### Task statement
Which of the lines below include "bulk"? Each one should be copied out.

[Stored items from a collection]
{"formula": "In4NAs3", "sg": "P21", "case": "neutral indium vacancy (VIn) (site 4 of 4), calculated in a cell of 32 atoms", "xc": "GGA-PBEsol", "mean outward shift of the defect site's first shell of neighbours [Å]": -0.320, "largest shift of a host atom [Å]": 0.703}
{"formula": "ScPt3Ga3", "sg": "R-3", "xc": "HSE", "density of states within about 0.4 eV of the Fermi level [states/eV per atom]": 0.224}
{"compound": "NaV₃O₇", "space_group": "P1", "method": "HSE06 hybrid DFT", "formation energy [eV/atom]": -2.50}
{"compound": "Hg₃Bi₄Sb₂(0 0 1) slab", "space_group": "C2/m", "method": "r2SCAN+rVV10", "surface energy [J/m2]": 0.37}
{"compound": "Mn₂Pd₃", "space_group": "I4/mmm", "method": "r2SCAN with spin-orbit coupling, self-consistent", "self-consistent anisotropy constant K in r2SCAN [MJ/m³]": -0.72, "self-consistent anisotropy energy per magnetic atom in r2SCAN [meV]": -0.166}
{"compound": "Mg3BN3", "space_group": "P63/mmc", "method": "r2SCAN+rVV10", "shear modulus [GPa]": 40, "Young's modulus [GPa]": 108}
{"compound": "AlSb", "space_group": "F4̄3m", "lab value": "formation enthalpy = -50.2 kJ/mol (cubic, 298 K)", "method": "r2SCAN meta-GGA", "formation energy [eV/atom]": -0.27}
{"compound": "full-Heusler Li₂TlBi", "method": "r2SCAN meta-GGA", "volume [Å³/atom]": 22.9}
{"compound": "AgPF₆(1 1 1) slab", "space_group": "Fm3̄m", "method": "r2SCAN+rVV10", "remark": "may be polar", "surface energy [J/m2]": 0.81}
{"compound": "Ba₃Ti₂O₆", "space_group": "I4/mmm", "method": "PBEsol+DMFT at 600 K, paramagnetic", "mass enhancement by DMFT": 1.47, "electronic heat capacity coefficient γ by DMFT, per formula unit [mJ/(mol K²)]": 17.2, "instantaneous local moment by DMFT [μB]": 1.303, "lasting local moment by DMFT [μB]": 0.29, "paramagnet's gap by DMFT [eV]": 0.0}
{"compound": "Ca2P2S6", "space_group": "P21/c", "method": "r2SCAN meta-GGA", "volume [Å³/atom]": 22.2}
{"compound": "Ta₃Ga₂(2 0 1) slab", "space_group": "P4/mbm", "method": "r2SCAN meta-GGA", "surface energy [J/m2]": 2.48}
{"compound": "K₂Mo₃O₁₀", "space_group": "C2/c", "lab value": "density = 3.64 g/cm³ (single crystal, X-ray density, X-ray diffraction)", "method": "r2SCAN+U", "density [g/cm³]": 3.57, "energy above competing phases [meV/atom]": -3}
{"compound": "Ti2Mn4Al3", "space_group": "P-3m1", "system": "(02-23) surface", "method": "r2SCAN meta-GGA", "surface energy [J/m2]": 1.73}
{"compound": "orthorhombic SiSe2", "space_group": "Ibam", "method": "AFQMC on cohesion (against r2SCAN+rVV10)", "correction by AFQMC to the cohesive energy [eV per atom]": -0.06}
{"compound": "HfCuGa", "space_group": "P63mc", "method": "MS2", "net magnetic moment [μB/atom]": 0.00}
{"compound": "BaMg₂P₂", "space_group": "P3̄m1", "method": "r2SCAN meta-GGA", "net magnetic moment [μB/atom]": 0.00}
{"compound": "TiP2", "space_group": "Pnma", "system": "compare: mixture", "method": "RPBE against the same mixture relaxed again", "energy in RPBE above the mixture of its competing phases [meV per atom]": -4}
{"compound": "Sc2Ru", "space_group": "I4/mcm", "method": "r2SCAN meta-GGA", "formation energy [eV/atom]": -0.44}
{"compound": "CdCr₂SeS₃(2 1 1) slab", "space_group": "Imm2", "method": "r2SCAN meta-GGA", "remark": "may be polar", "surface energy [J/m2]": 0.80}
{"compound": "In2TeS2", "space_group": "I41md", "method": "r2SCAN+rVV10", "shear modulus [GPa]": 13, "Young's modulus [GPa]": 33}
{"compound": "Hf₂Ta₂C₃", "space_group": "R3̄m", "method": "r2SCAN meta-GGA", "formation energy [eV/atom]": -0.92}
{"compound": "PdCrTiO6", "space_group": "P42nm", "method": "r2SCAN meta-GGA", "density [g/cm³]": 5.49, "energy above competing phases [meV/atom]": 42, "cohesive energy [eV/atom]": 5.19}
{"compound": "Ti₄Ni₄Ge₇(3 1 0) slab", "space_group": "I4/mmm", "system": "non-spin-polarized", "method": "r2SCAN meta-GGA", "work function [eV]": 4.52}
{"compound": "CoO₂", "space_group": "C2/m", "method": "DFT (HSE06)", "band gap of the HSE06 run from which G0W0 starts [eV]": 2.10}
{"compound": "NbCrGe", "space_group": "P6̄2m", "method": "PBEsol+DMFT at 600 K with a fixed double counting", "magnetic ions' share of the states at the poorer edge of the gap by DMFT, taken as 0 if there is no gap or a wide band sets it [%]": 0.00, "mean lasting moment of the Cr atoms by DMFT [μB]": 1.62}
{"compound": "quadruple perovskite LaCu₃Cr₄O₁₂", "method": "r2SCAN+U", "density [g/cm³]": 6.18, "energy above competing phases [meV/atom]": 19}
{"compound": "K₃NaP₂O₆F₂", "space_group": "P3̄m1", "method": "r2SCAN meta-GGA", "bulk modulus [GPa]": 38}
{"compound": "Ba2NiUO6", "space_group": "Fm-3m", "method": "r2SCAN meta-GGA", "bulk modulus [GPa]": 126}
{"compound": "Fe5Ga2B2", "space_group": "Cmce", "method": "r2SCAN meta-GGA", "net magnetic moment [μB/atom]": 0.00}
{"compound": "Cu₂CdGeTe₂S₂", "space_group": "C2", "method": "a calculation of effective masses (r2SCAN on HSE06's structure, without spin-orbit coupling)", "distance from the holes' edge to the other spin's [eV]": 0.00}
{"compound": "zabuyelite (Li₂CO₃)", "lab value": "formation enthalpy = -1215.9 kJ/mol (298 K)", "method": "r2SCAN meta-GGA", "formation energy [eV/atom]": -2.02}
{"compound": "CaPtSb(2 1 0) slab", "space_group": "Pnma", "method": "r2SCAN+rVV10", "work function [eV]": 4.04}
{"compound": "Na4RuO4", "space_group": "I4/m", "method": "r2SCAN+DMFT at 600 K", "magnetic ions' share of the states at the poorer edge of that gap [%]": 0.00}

### Worked solution
{"compound": "K₃NaP₂O₆F₂", "space_group": "P3̄m1", "method": "r2SCAN meta-GGA", "bulk modulus [GPa]": 38}
{"compound": "Ba2NiUO6", "space_group": "Fm-3m", "method": "r2SCAN meta-GGA", "bulk modulus [GPa]": 126}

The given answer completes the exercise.